_TRY IT_
Lines with the word "tetragonal": copy all of them from the entries below.

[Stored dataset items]

Surrogate-model predictions

Within ML-estimated r²SCAN+rVV10, bcc Nb(100) on a cubic ErSb(100) substrate is found to have a work of separation per unit area of 2.39 J/m2.
Within ML-estimated r²SCAN+rVV10, orthorhombic SrSn(010) on a tetragonal V$_5$Si$_3$(101) substrate is found to have a work of separation per unit area of 1.94 J/m2.
Within ML-estimated r²SCAN+rVV10, P-6m2 WC(11-20) on Fm-3m PtIn2(111) is found to have a work of separation per unit area of 2.42 J/m2.
Within ML-estimated r²SCAN+rVV10, tetragonal CoPt(100) on a tetragonal Zr$_5$Te$_4$(110) substrate is found to have a work of separation per unit area of 2.52 J/m2.
Within ML-estimated r²SCAN+rVV10, P21/m Nb2Se3(10-1) on a Fm-3m Rb2PtCl6(110) substrate (remark: this method failed a lab check: work of separation) is found to have a work of separation per unit area of 0.48 J/m2.
Within ML-estimated r²SCAN+rVV10, Fm-3m LuN(100) on Cmcm InI(010) is found to have a work of separation per unit area of 0.6 J/m2.
the CoSi(001) (FeSi type)–Ag(001) interface was studied in ML-estimated r²SCAN+rVV10 (remark: this method has passed no lab check, and failed one on pairs that react), where its interface separation energy equals 2.21 J/m2.
P63/mcm Hf5Ge3(10-11) on I4/mcm Ta2Si(101) was studied in ML-estimated r²SCAN+rVV10, where its work of separation per unit area equals 4.2 J/m2.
Machine-learning estimates, not calculations

Within ML-HSE06, a nearest-neighbor pair of strontium on the hafnium site and aluminum on the zirconium site in HfZrO4 (Pc) (an ordered alloy) is found to have a binding energy (positive if they attract) (Al_Zr(-1) + Sr_Hf(0) → Al_Zr–Sr_Hf(-1)) of 1.31 eV. Within ML-HSE06, W on Al's site next to interstitial Na in wurtzite AlN (P63mc) is found to have a binding energy for all-neutral constituents of 1.95 eV. A fluorine atom occupying a silicon site next to interstitial manganese in silicon was studied in ML-predicted HSE06, where its binding energy (attraction positive) for F_Si(-1) + Mn_i(+1) → F_Si–Mn_i(0) equals 2.44 eV. Within surrogate HSE06, a Be_i interstitial paired with a Mn atom at an interstitial site in hexagonal GaN is found to have a binding energy of the complex formed via Be_i(+2) + Mn_i(+1) → Be_i–Mn_i(+3) of -0.55 eV. A complex of Na on the Si site and the Zr vacancy in zircon-type ZrSiO4 was studied in ML-HSE06, where its stabilization energy of the pair in Na_Si(-1) + v_Zr(0) → Na_Si–v_Zr(-1) equals 3.14 eV. Se occupying one O site in the first coordination shell of a single Fe interstitial in monoclinic HfO2 was studied in surrogate HSE06, where its fixed-charge binding energy (q = +5) equals -0.82 eV. A complex of a single Be atom replacing Zn and N occupying one O site at nearest-neighbour separation in B4 ZnO was studied in ML-estimated HSE06, where its fixed-charge binding energy for Be_Zn(+1) + N_O(+3) → Be_Zn–N_O(+4) equals 1.03 eV. Within estimated HSE06, Ca on Si's site next to interstitial Li in α-quartz SiO2 is found to have a binding energy (positive if they attract) (Ca_Si(-2) + Li_i(+1) → Ca_Si–Li_i(-1)) of 2.81 eV. Within surrogate HSE06, a vacant gallium site beside a phosphorus atom occupying an oxygen site in β-Ga2O3 is found to have an energy released by the reaction P_O(+1) + v_Ga(-1) → P_O–v_Ga(0) of 4.5 eV. Within ML-predicted HSE06, the Co_i-H_i pair in zinc-blende ZnSe (F-43m) is found to have a binding energy (positive if they attract) (Co_i(+1) + H_i(-1) → Co_i–H_i(0)) of 0.94 eV. A complex of interstitial Cu and an extra, interstitial H atom in α-Al2O3 was studied in ML-HSE06, where its binding energy (positive if they attract) (Cu_i(+2) + H_i(+1) → Cu_i–H_i(+3)) equals -0.56 eV. A complex of a Ni interstitial and a Te atom at an interstitial site in ZnTe (F-43m) was studied in ML-predicted HSE06, where its energy gain upon Ni_i(+1) + Te_i(0) → Ni_i–Te_i(+1) equals 0.33 eV.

_RESPONSE FOR THIS EXERCISE_
Within ML-estimated r²SCAN+rVV10, orthorhombic SrSn(010) on a tetragonal V$_5$Si$_3$(101) substrate is found to have a work of separation per unit area of 1.94 J/m2.
Within ML-estimated r²SCAN+rVV10, tetragonal CoPt(100) on a tetragonal Zr$_5$Te$_4$(110) substrate is found to have a work of separation per unit area of 2.52 J/m2.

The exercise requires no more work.